* ABOUT THIS EXERCISE
Please write out the data that follows, word for word.

* LISTED ENTRIES
| Compound | Symmetry | System | Functional | Remark | Result |
|---|---|---|---|---|---|
| orthorhombic La2NCl3 | No. 72 | - | r2SCAN meta-GGA | - | theoretical electronic band gap 3.77 eV |
| SrAg2 | Imma | - | anisotropic Eliashberg theory in PBEsol | - | critical temperature within the anisotropic Migdal–Eliashberg formalism 0.0 K |
| cubic Rb2LiAlH6 | No. 225 | - | r²SCAN+rVV10 | - | theoretical electronic band gap 2.88 eV |
| tetragonal TaIr | No. 123 | - | GGA-PBE | - | formation energy from the elements -0.60 eV/atom |
| monoclinic niobium dioxyfluoride | No. 9 | - | r²SCAN, of the electrons alone | - | Δn 0.403; RI 2.142 |
| rhombohedral Pb3InSe3Cl | No. 160 | - | r²SCAN with spin-orbit coupling | - | Rashba spin-orbit coupling strength at the top of the valence band in r2SCAN 1.44 eV Å; valence-band-edge valley splitting calculated with r²SCAN 0.000 meV |
| trigonal Li7PS2 | No. 156 | - | GGA-PBE | - | theoretical electronic band gap 1.58 eV |
| hexagonal HfBeB | No. 194 | - | r2SCAN meta-GGA | - | calculated density 9.78 g/cm3; decomposition energy (negative if stable) 7 meV/atom; atomization energy per atom 6.10 eV/atom; total DOS at the Fermi energy 0.32 per eV per atom |
| orthorhombic bismuth selenoiodide | No. 62 | - | r²SCAN+rVV10 | - | total (electronic + ionic) dielectric constant 35.0 |
| trigonal MgBe2N2 | No. 164 | - | r2SCAN meta-GGA | - | Fröhlich polaron mass for electrons 0.843 m_e; m_pol* (large hole polaron) 1.816 m_e; electron Fröhlich coupling constant α 1.42; large electron polaron binding energy 150.4 meV; Fröhlich coupling constant for holes 1.78; large hole polaron binding energy 189.7 meV |
| tetragonal LaBiO2Se | No. 107 | - | r2SCAN meta-GGA | - | total magnetic moment per atom 0.00 μB/atom |
| tetragonal Na7TlSe2 | No. 139 | - | r²SCAN+rVV10 | - | smallest principal plasma frequency ħω_p 0.28 eV; flat-surface absorptance averaged over the solar spectrum 61 %; quasi-static Q_LSPR (−ε1/ε2) at 633 nm 0.00; reflectance R at λ = 633 nm 23 % |
| monoclinic sodium azide | No. 12 | - | HSE06 hybrid DFT | - | theoretical electronic band gap 5.35 eV |
| trigonal Ti3N2H | No. 164 | - | r2SCAN meta-GGA | - | intraband plasma energy at the r2SCAN level 3.54 eV; r2SCAN square-wire resistivity ρ (w = 8 nm, T = 300 K) 63.7 μΩ cm; ρph(77 K) from Ziman's formula with r2SCAN 4.99 μΩ cm; phonon-limited (1/ρ)(dρ/dT) at T = 300 K from r2SCAN 0.451 % per K; Drude mean free time of electrons at 300 K from the r2SCAN functional 5.4 fs; maximum-to-minimum directional resistivity ratio 1.60 |
| LiHgB3O6 | C2/m | - | HSE06 hybrid DFT | - | theoretical electronic band gap 4.67 eV |
| Rb2Ni3Se4 | Fmmm | - | r²SCAN+rVV10, averaged at 300 K | - | avg. mh* 1.48 m_e |
| hexagonal ThBeC | No. 194 | - | r2SCAN meta-GGA | - | r2SCAN square-wire resistivity ρ (w = 8 nm, T = 300 K) 35.3 μΩ cm |
| trigonal AlGeSe | No. 164 | - | HSE06+D3 | - | total magnetic moment per atom 0.00 μB/atom |
| tetragonal TaIrGe | No. 107 | - | GGA-PBE | - | total magnetic moment per atom 0.00 μB/atom |
| orthorhombic NaVO2(OH)2 | No. 43 | - | r2SCAN meta-GGA | - | cell volume per atom 11.0 Å³/atom |
| LiSrGaN2 | P2/m | - | r²SCAN+rVV10 | - | CBM effective mass 0.25 m_e |
| LiPtIn2 | Fm-3m | - | r2SCAN meta-GGA | - | total magnetic moment per atom 0.00 μB/atom |
| hexagonal K2Pd3Bi3 | No. 187 | nonmagnetic calculation | r²SCAN+rVV10 | - | cell volume per atom 29.5 Å³/atom |
| trigonal Ba2LaNi | No. 164 | - | r2SCAN meta-GGA | - | calculated density 4.53 g/cm3; atomization energy per atom 3.26 eV/atom; total DOS at the Fermi energy 1.17 per eV per atom |
| tetragonal CsHSe | No. 129 | - | r2SCAN meta-GGA | - | cell volume per atom 29.6 Å³/atom |
| hexagonal CuSc3SiS7 | No. 173 | - | r2SCAN meta-GGA | - | total magnetic moment per atom 0.00 μB/atom |
| tetragonal InThSe | No. 129 | wavelength: 633, thickness: 10 | r2SCAN meta-GGA | - | C*ab 11; flat-surface absorptance averaged over the solar spectrum 49 %; T_vis (daylight, 10 nm thick film) 39 %; width of the spectral range with hyperbolic behavior 0.21 eV; reflectance difference between polarizations at 633 nm 8 points |
| orthorhombic tantalum dioxybromide | No. 63 | - | r2SCAN meta-GGA | - | electronic dielectric constant 5.02 |
| rhombohedral Li2IrF | No. 166 | - | r2SCAN meta-GGA | - | theoretical electronic band gap 0.00 eV |
| LaZrTaO6 | P321 | - | r2SCAN meta-GGA | without LO-TO splitting | highest phonon wavenumber at q = 0 (without LO–TO splitting) 789 cm-1 |
| hexagonal LiMgGa | No. 194 | - | r2SCAN meta-GGA | - | formation energy from the elements -0.21 eV/atom |
| tetragonal PtThO | No. 129 | - | HSE06 hybrid DFT | - | formation energy from the elements -2.48 eV/atom |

* ANSWER
| Compound | Symmetry | System | Functional | Remark | Result |
|---|---|---|---|---|---|
| orthorhombic La2NCl3 | No. 72 | - | r2SCAN meta-GGA | - | theoretical electronic band gap 3.77 eV |
| SrAg2 | Imma | - | anisotropic Eliashberg theory in PBEsol | - | critical temperature within the anisotropic Migdal–Eliashberg formalism 0.0 K |
| cubic Rb2LiAlH6 | No. 225 | - | r²SCAN+rVV10 | - | theoretical electronic band gap 2.88 eV |
| tetragonal TaIr | No. 123 | - | GGA-PBE | - | formation energy from the elements -0.60 eV/atom |
| monoclinic niobium dioxyfluoride | No. 9 | - | r²SCAN, of the electrons alone | - | Δn 0.403; RI 2.142 |
| rhombohedral Pb3InSe3Cl | No. 160 | - | r²SCAN with spin-orbit coupling | - | Rashba spin-orbit coupling strength at the top of the valence band in r2SCAN 1.44 eV Å; valence-band-edge valley splitting calculated with r²SCAN 0.000 meV |
| trigonal Li7PS2 | No. 156 | - | GGA-PBE | - | theoretical electronic band gap 1.58 eV |
| hexagonal HfBeB | No. 194 | - | r2SCAN meta-GGA | - | calculated density 9.78 g/cm3; decomposition energy (negative if stable) 7 meV/atom; atomization energy per atom 6.10 eV/atom; total DOS at the Fermi energy 0.32 per eV per atom |
| orthorhombic bismuth selenoiodide | No. 62 | - | r²SCAN+rVV10 | - | total (electronic + ionic) dielectric constant 35.0 |
| trigonal MgBe2N2 | No. 164 | - | r2SCAN meta-GGA | - | Fröhlich polaron mass for electrons 0.843 m_e; m_pol* (large hole polaron) 1.816 m_e; electron Fröhlich coupling constant α 1.42; large electron polaron binding energy 150.4 meV; Fröhlich coupling constant for holes 1.78; large hole polaron binding energy 189.7 meV |
| tetragonal LaBiO2Se | No. 107 | - | r2SCAN meta-GGA | - | total magnetic moment per atom 0.00 μB/atom |
| tetragonal Na7TlSe2 | No. 139 | - | r²SCAN+rVV10 | - | smallest principal plasma frequency ħω_p 0.28 eV; flat-surface absorptance averaged over the solar spectrum 61 %; quasi-static Q_LSPR (−ε1/ε2) at 633 nm 0.00; reflectance R at λ = 633 nm 23 % |
| monoclinic sodium azide | No. 12 | - | HSE06 hybrid DFT | - | theoretical electronic band gap 5.35 eV |
| trigonal Ti3N2H | No. 164 | - | r2SCAN meta-GGA | - | intraband plasma energy at the r2SCAN level 3.54 eV; r2SCAN square-wire resistivity ρ (w = 8 nm, T = 300 K) 63.7 μΩ cm; ρph(77 K) from Ziman's formula with r2SCAN 4.99 μΩ cm; phonon-limited (1/ρ)(dρ/dT) at T = 300 K from r2SCAN 0.451 % per K; Drude mean free time of electrons at 300 K from the r2SCAN functional 5.4 fs; maximum-to-minimum directional resistivity ratio 1.60 |
| LiHgB3O6 | C2/m | - | HSE06 hybrid DFT | - | theoretical electronic band gap 4.67 eV |
| Rb2Ni3Se4 | Fmmm | - | r²SCAN+rVV10, averaged at 300 K | - | avg. mh* 1.48 m_e |
| hexagonal ThBeC | No. 194 | - | r2SCAN meta-GGA | - | r2SCAN square-wire resistivity ρ (w = 8 nm, T = 300 K) 35.3 μΩ cm |
| trigonal AlGeSe | No. 164 | - | HSE06+D3 | - | total magnetic moment per atom 0.00 μB/atom |
| tetragonal TaIrGe | No. 107 | - | GGA-PBE | - | total magnetic moment per atom 0.00 μB/atom |
| orthorhombic NaVO2(OH)2 | No. 43 | - | r2SCAN meta-GGA | - | cell volume per atom 11.0 Å³/atom |
| LiSrGaN2 | P2/m | - | r²SCAN+rVV10 | - | CBM effective mass 0.25 m_e |
| LiPtIn2 | Fm-3m | - | r2SCAN meta-GGA | - | total magnetic moment per atom 0.00 μB/atom |
| hexagonal K2Pd3Bi3 | No. 187 | nonmagnetic calculation | r²SCAN+rVV10 | - | cell volume per atom 29.5 Å³/atom |
| trigonal Ba2LaNi | No. 164 | - | r2SCAN meta-GGA | - | calculated density 4.53 g/cm3; atomization energy per atom 3.26 eV/atom; total DOS at the Fermi energy 1.17 per eV per atom |
| tetragonal CsHSe | No. 129 | - | r2SCAN meta-GGA | - | cell volume per atom 29.6 Å³/atom |
| hexagonal CuSc3SiS7 | No. 173 | - | r2SCAN meta-GGA | - | total magnetic moment per atom 0.00 μB/atom |
| tetragonal InThSe | No. 129 | wavelength: 633, thickness: 10 | r2SCAN meta-GGA | - | C*ab 11; flat-surface absorptance averaged over the solar spectrum 49 %; T_vis (daylight, 10 nm thick film) 39 %; width of the spectral range with hyperbolic behavior 0.21 eV; reflectance difference between polarizations at 633 nm 8 points |
| orthorhombic tantalum dioxybromide | No. 63 | - | r2SCAN meta-GGA | - | electronic dielectric constant 5.02 |
| rhombohedral Li2IrF | No. 166 | - | r2SCAN meta-GGA | - | theoretical electronic band gap 0.00 eV |
| LaZrTaO6 | P321 | - | r2SCAN meta-GGA | without LO-TO splitting | highest phonon wavenumber at q = 0 (without LO–TO splitting) 789 cm-1 |
| hexagonal LiMgGa | No. 194 | - | r2SCAN meta-GGA | - | formation energy from the elements -0.21 eV/atom |
| tetragonal PtThO | No. 129 | - | HSE06 hybrid DFT | - | formation energy from the elements -2.48 eV/atom |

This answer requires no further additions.